YOUR GOAL: Print every line of the listing below, starting with the line that holds "[GLLB-SC] ordered Ga0.75Al0.25P0.5As0.5" and going on through the line that holds "ZrVP in P4/nmm", both included, and print nothing else.

THE DATA:
----------------

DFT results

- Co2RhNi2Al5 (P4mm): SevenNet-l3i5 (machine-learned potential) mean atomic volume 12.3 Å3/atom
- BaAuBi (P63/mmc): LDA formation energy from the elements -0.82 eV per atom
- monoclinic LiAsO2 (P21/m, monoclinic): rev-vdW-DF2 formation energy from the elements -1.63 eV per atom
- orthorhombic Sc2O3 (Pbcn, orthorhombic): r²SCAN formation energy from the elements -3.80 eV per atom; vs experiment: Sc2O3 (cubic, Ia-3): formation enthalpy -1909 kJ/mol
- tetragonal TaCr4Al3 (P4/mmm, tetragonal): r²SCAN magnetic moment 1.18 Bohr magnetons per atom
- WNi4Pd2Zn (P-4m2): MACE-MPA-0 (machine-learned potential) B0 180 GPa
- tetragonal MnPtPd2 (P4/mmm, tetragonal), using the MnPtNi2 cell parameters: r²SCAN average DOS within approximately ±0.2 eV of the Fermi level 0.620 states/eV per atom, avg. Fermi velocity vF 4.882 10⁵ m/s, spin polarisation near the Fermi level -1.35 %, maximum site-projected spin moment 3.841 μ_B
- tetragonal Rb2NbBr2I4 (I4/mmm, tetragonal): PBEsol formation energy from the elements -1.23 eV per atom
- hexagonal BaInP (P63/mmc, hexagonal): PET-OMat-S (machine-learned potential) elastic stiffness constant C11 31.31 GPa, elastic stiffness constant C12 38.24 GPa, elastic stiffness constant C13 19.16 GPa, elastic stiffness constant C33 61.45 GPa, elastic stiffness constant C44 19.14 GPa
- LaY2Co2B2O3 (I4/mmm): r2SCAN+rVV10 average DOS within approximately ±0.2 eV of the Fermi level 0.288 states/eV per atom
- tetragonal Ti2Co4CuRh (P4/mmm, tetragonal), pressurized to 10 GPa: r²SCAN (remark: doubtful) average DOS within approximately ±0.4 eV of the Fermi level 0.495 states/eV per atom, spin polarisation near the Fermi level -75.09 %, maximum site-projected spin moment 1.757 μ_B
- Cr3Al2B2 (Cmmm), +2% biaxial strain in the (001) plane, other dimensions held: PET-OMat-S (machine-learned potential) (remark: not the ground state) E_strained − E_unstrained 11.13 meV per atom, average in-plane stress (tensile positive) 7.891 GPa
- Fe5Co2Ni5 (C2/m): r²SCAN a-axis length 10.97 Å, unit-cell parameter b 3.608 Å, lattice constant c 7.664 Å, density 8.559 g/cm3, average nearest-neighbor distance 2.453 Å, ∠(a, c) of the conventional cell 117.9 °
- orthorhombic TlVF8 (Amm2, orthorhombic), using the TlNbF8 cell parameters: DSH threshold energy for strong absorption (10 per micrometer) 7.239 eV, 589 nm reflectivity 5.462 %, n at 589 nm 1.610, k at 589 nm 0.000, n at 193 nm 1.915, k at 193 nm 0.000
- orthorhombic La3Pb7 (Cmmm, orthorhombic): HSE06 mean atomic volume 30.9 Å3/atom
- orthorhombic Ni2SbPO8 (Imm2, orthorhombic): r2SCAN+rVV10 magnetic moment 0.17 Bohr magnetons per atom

----------------

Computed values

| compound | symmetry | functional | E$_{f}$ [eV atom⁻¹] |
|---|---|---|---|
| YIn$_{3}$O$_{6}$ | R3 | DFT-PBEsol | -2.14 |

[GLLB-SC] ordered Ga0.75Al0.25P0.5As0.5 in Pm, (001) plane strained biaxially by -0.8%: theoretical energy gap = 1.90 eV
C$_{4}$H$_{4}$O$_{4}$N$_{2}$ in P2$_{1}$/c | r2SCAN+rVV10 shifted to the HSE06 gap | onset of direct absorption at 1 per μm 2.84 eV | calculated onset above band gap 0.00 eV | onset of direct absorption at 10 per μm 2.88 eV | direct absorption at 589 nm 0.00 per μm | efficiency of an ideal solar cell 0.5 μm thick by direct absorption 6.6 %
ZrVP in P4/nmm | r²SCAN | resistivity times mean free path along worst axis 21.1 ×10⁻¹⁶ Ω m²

----------------

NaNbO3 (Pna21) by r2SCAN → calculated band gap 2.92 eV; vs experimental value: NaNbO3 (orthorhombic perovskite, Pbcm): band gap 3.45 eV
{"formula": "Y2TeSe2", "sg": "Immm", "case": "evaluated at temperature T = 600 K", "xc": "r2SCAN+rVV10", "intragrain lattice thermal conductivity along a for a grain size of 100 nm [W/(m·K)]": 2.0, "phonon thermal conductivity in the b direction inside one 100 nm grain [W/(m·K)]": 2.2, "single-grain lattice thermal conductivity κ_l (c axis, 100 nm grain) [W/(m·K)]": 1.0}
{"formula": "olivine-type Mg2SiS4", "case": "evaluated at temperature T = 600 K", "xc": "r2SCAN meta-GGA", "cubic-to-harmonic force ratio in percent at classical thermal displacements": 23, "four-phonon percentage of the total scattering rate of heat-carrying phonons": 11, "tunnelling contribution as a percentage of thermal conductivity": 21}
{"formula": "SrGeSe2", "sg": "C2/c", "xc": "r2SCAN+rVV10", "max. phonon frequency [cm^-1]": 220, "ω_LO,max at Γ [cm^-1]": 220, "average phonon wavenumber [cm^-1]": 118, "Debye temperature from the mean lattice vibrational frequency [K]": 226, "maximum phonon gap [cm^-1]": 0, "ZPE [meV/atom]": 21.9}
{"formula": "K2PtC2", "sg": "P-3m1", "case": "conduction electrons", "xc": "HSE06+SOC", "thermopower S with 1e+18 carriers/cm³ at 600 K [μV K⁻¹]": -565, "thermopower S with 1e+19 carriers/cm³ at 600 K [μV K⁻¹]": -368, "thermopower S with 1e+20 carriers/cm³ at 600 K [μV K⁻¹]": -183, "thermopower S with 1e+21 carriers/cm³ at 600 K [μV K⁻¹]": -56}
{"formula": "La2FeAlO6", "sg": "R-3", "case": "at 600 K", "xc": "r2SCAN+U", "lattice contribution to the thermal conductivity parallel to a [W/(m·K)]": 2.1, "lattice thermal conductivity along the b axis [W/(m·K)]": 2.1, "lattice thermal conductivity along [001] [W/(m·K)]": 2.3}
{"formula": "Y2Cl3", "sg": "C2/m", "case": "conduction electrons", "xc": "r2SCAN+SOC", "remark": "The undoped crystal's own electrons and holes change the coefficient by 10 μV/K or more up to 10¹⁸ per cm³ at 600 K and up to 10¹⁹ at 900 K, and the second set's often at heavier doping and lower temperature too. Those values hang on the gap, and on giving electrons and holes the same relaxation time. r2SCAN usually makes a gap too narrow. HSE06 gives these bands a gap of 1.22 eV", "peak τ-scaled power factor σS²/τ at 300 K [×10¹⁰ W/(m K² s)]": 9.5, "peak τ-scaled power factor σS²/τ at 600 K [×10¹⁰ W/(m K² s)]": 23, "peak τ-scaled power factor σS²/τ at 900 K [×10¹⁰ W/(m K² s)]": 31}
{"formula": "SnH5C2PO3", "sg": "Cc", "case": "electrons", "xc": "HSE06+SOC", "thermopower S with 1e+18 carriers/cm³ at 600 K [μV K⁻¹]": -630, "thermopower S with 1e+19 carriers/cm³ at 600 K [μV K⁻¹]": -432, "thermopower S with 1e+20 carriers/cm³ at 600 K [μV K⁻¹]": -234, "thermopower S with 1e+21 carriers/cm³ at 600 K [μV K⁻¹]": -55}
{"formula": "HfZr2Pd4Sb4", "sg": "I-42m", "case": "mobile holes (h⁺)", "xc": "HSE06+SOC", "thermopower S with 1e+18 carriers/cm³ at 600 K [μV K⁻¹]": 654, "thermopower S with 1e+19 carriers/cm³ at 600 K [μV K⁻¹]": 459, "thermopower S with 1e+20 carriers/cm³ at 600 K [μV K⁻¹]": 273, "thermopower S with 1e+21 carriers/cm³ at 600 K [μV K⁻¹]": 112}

----------------

PROBLEM SOLUTION:
[GLLB-SC] ordered Ga0.75Al0.25P0.5As0.5 in Pm, (001) plane strained biaxially by -0.8%: theoretical energy gap = 1.90 eV
C$_{4}$H$_{4}$O$_{4}$N$_{2}$ in P2$_{1}$/c | r2SCAN+rVV10 shifted to the HSE06 gap | onset of direct absorption at 1 per μm 2.84 eV | calculated onset above band gap 0.00 eV | onset of direct absorption at 10 per μm 2.88 eV | direct absorption at 589 nm 0.00 per μm | efficiency of an ideal solar cell 0.5 μm thick by direct absorption 6.6 %
ZrVP in P4/nmm | r²SCAN | resistivity times mean free path along worst axis 21.1 ×10⁻¹⁶ Ω m²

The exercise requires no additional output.